* **Activity**: Output only the lines below that start at the line containing "monoclinic Li4RhSbO6 (C2)" and end at the line containing "BaBiAlO4 (P21/m) /", with both ends kept.

Stored records:

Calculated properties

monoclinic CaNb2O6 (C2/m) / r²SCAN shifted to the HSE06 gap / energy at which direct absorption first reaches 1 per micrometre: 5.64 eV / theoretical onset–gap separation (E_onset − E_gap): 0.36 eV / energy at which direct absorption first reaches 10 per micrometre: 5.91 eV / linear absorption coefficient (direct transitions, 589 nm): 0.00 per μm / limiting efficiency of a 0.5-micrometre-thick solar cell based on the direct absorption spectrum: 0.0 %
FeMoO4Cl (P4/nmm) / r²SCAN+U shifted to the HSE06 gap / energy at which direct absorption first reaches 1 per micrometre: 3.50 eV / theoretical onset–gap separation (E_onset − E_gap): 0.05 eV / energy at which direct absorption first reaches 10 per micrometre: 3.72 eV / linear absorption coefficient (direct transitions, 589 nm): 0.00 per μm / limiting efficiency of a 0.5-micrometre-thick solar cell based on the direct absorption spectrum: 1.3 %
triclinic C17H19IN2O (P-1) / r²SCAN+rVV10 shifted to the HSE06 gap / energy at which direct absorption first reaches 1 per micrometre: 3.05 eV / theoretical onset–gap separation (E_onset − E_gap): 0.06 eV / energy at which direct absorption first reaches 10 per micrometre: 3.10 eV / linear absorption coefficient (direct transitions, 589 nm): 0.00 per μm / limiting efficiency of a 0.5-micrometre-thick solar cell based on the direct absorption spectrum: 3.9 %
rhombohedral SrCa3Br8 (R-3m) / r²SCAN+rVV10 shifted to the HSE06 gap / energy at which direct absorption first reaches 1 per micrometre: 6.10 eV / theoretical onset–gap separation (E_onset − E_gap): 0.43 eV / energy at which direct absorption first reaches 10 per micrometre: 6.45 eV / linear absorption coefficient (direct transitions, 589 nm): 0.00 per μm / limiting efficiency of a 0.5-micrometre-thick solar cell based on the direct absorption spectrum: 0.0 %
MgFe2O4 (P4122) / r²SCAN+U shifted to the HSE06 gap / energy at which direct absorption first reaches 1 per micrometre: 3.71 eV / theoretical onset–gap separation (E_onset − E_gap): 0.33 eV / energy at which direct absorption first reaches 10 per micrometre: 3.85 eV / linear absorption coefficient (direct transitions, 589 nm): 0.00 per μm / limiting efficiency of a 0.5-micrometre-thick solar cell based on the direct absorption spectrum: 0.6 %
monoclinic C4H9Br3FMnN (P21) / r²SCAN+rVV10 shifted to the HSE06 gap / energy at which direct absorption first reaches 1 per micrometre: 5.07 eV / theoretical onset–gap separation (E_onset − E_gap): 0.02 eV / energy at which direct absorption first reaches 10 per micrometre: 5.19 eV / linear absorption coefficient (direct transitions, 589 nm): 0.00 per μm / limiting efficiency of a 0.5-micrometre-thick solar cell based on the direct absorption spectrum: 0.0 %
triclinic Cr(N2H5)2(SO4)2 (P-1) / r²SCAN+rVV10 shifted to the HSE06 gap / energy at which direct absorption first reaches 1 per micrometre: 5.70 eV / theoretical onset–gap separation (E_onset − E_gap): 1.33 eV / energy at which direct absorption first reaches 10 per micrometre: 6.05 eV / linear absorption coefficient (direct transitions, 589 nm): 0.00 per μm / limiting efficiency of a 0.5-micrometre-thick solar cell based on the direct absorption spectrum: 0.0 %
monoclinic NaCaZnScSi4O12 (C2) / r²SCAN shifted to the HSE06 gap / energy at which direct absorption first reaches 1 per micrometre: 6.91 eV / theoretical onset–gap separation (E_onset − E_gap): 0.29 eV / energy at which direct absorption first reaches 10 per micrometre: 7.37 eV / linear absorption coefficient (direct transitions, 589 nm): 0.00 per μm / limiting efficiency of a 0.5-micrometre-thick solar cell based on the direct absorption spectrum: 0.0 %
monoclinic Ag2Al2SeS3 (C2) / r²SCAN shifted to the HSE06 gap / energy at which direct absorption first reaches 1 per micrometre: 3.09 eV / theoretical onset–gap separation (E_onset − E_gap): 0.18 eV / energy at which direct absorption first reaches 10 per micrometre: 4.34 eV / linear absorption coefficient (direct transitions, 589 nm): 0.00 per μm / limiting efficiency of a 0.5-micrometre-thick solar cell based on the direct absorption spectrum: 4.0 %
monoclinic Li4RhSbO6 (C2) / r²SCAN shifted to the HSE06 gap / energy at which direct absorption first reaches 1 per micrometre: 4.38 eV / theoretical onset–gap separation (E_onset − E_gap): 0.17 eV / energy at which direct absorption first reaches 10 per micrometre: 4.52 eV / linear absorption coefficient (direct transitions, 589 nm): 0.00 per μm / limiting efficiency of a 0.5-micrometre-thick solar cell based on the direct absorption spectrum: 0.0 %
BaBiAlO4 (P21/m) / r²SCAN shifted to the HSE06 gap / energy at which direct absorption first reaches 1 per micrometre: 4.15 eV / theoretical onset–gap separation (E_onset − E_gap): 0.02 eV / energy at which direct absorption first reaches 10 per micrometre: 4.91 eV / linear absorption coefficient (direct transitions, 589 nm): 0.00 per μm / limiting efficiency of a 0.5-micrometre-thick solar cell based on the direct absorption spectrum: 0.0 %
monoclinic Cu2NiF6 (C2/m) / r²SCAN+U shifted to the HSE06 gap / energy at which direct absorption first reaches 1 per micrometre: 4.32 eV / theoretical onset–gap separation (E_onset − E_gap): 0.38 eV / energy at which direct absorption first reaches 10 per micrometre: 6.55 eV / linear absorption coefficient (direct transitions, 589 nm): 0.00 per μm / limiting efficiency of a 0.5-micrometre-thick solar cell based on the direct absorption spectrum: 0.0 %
* * *
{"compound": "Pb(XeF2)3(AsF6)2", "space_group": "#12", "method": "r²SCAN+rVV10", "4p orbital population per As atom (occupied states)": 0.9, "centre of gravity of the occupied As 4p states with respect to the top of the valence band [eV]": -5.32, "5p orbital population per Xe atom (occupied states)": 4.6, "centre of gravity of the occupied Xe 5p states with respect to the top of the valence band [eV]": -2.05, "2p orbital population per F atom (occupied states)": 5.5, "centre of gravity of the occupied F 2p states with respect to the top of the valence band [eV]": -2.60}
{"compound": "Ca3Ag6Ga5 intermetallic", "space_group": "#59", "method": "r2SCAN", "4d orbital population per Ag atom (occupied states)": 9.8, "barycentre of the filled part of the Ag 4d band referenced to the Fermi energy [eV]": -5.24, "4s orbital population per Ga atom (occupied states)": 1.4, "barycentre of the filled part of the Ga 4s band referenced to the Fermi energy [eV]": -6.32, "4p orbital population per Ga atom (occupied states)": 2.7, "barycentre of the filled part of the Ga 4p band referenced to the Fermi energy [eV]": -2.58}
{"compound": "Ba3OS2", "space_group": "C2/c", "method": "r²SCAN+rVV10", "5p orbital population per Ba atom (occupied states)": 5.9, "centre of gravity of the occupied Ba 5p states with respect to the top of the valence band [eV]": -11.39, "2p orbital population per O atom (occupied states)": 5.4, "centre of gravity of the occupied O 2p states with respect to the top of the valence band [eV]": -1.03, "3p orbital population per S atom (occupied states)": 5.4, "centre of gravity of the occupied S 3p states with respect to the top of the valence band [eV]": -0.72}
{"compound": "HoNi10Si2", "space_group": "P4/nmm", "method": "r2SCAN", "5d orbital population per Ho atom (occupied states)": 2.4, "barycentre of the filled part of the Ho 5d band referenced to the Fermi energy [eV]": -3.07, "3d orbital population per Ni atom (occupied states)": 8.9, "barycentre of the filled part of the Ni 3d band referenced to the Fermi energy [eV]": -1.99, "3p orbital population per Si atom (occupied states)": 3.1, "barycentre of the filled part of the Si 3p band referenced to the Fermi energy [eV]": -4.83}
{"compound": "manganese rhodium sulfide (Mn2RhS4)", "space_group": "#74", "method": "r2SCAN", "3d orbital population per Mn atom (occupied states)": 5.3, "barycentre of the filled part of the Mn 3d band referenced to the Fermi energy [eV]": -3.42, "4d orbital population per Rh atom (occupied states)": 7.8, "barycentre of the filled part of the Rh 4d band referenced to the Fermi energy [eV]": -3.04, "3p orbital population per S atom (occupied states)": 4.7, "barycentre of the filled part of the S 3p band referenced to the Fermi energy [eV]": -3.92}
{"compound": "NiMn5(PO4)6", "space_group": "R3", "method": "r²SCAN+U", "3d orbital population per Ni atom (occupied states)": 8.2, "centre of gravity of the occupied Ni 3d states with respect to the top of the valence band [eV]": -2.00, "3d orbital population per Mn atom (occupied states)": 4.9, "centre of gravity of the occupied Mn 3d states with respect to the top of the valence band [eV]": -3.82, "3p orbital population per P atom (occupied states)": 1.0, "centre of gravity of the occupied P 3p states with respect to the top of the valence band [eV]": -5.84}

* **Output below**:
monoclinic Li4RhSbO6 (C2) / r²SCAN shifted to the HSE06 gap / energy at which direct absorption first reaches 1 per micrometre: 4.38 eV / theoretical onset–gap separation (E_onset − E_gap): 0.17 eV / energy at which direct absorption first reaches 10 per micrometre: 4.52 eV / linear absorption coefficient (direct transitions, 589 nm): 0.00 per μm / limiting efficiency of a 0.5-micrometre-thick solar cell based on the direct absorption spectrum: 0.0 %
BaBiAlO4 (P21/m) / r²SCAN shifted to the HSE06 gap / energy at which direct absorption first reaches 1 per micrometre: 4.15 eV / theoretical onset–gap separation (E_onset − E_gap): 0.02 eV / energy at which direct absorption first reaches 10 per micrometre: 4.91 eV / linear absorption coefficient (direct transitions, 589 nm): 0.00 per μm / limiting efficiency of a 0.5-micrometre-thick solar cell based on the direct absorption spectrum: 0.0 %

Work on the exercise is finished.